* [What to work on]:
The records below hold a stretch from the line with "CrVPO6 (P4_2nm) |" through the line with "Li4Ba3P4 (Immm) |"; return exactly those lines, ends included, and nothing more.

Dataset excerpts
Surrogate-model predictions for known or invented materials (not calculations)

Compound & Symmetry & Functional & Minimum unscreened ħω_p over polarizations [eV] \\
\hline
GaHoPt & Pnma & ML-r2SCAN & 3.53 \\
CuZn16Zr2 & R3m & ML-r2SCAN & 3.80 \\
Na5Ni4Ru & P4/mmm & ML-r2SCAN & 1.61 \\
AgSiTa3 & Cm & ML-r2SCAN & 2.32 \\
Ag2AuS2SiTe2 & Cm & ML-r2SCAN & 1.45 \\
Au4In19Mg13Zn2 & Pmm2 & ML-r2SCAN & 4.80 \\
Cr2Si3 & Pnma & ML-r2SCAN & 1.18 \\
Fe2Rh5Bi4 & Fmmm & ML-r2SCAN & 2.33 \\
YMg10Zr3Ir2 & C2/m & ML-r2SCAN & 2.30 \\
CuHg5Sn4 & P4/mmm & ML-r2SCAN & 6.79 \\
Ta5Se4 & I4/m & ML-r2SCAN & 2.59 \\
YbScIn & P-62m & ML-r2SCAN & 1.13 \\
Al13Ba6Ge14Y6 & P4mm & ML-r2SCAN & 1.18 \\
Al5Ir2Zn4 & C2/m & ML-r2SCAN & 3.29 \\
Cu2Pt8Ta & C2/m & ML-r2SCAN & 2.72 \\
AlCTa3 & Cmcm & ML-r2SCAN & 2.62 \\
* * *
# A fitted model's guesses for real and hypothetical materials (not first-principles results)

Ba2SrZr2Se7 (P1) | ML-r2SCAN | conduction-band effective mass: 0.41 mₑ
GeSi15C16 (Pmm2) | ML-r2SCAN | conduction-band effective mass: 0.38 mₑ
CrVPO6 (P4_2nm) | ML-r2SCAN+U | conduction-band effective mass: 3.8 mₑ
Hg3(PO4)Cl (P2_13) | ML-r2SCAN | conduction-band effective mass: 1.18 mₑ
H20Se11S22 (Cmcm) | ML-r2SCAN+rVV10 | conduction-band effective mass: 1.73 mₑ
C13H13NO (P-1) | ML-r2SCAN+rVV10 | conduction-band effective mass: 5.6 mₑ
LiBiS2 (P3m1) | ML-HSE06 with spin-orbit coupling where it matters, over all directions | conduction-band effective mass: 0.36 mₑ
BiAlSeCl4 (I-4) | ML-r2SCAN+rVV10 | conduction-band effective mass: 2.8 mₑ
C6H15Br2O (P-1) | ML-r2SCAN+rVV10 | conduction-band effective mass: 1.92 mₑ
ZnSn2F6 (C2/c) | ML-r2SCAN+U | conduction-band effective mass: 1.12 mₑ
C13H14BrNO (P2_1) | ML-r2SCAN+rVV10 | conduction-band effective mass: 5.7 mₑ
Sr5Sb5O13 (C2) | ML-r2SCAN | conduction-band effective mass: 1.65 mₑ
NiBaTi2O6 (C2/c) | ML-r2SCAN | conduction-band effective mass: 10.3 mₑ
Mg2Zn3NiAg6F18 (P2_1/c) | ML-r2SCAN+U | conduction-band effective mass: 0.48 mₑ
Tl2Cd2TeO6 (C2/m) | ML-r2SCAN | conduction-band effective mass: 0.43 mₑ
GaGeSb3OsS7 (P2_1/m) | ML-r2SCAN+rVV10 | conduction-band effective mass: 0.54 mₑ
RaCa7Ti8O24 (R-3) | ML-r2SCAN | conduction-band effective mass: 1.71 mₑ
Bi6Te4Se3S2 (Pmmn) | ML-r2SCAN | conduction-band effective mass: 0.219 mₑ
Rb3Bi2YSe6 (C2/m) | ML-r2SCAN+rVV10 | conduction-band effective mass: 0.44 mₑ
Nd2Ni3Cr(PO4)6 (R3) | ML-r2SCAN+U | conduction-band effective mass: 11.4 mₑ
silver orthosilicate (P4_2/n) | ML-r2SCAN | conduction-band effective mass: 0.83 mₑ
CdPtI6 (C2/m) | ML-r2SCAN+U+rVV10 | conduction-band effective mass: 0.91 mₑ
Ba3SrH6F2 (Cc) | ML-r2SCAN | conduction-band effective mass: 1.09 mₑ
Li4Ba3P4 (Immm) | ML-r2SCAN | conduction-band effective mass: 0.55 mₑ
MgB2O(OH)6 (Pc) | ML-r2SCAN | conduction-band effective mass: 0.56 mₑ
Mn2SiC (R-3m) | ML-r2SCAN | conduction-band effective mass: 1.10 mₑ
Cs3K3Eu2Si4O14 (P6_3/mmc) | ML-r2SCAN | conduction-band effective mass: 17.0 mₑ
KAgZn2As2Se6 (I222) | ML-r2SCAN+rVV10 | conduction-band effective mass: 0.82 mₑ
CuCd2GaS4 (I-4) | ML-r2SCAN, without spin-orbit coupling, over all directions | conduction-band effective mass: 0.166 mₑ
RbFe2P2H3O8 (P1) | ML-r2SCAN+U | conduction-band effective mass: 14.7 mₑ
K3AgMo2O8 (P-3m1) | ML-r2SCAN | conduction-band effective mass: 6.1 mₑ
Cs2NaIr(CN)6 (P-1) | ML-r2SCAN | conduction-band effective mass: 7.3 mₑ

* [The completed task]:
CrVPO6 (P4_2nm) | ML-r2SCAN+U | conduction-band effective mass: 3.8 mₑ
Hg3(PO4)Cl (P2_13) | ML-r2SCAN | conduction-band effective mass: 1.18 mₑ
H20Se11S22 (Cmcm) | ML-r2SCAN+rVV10 | conduction-band effective mass: 1.73 mₑ
C13H13NO (P-1) | ML-r2SCAN+rVV10 | conduction-band effective mass: 5.6 mₑ
LiBiS2 (P3m1) | ML-HSE06 with spin-orbit coupling where it matters, over all directions | conduction-band effective mass: 0.36 mₑ
BiAlSeCl4 (I-4) | ML-r2SCAN+rVV10 | conduction-band effective mass: 2.8 mₑ
C6H15Br2O (P-1) | ML-r2SCAN+rVV10 | conduction-band effective mass: 1.92 mₑ
ZnSn2F6 (C2/c) | ML-r2SCAN+U | conduction-band effective mass: 1.12 mₑ
C13H14BrNO (P2_1) | ML-r2SCAN+rVV10 | conduction-band effective mass: 5.7 mₑ
Sr5Sb5O13 (C2) | ML-r2SCAN | conduction-band effective mass: 1.65 mₑ
NiBaTi2O6 (C2/c) | ML-r2SCAN | conduction-band effective mass: 10.3 mₑ
Mg2Zn3NiAg6F18 (P2_1/c) | ML-r2SCAN+U | conduction-band effective mass: 0.48 mₑ
Tl2Cd2TeO6 (C2/m) | ML-r2SCAN | conduction-band effective mass: 0.43 mₑ
GaGeSb3OsS7 (P2_1/m) | ML-r2SCAN+rVV10 | conduction-band effective mass: 0.54 mₑ
RaCa7Ti8O24 (R-3) | ML-r2SCAN | conduction-band effective mass: 1.71 mₑ
Bi6Te4Se3S2 (Pmmn) | ML-r2SCAN | conduction-band effective mass: 0.219 mₑ
Rb3Bi2YSe6 (C2/m) | ML-r2SCAN+rVV10 | conduction-band effective mass: 0.44 mₑ
Nd2Ni3Cr(PO4)6 (R3) | ML-r2SCAN+U | conduction-band effective mass: 11.4 mₑ
silver orthosilicate (P4_2/n) | ML-r2SCAN | conduction-band effective mass: 0.83 mₑ
CdPtI6 (C2/m) | ML-r2SCAN+U+rVV10 | conduction-band effective mass: 0.91 mₑ
Ba3SrH6F2 (Cc) | ML-r2SCAN | conduction-band effective mass: 1.09 mₑ
Li4Ba3P4 (Immm) | ML-r2SCAN | conduction-band effective mass: 0.55 mₑ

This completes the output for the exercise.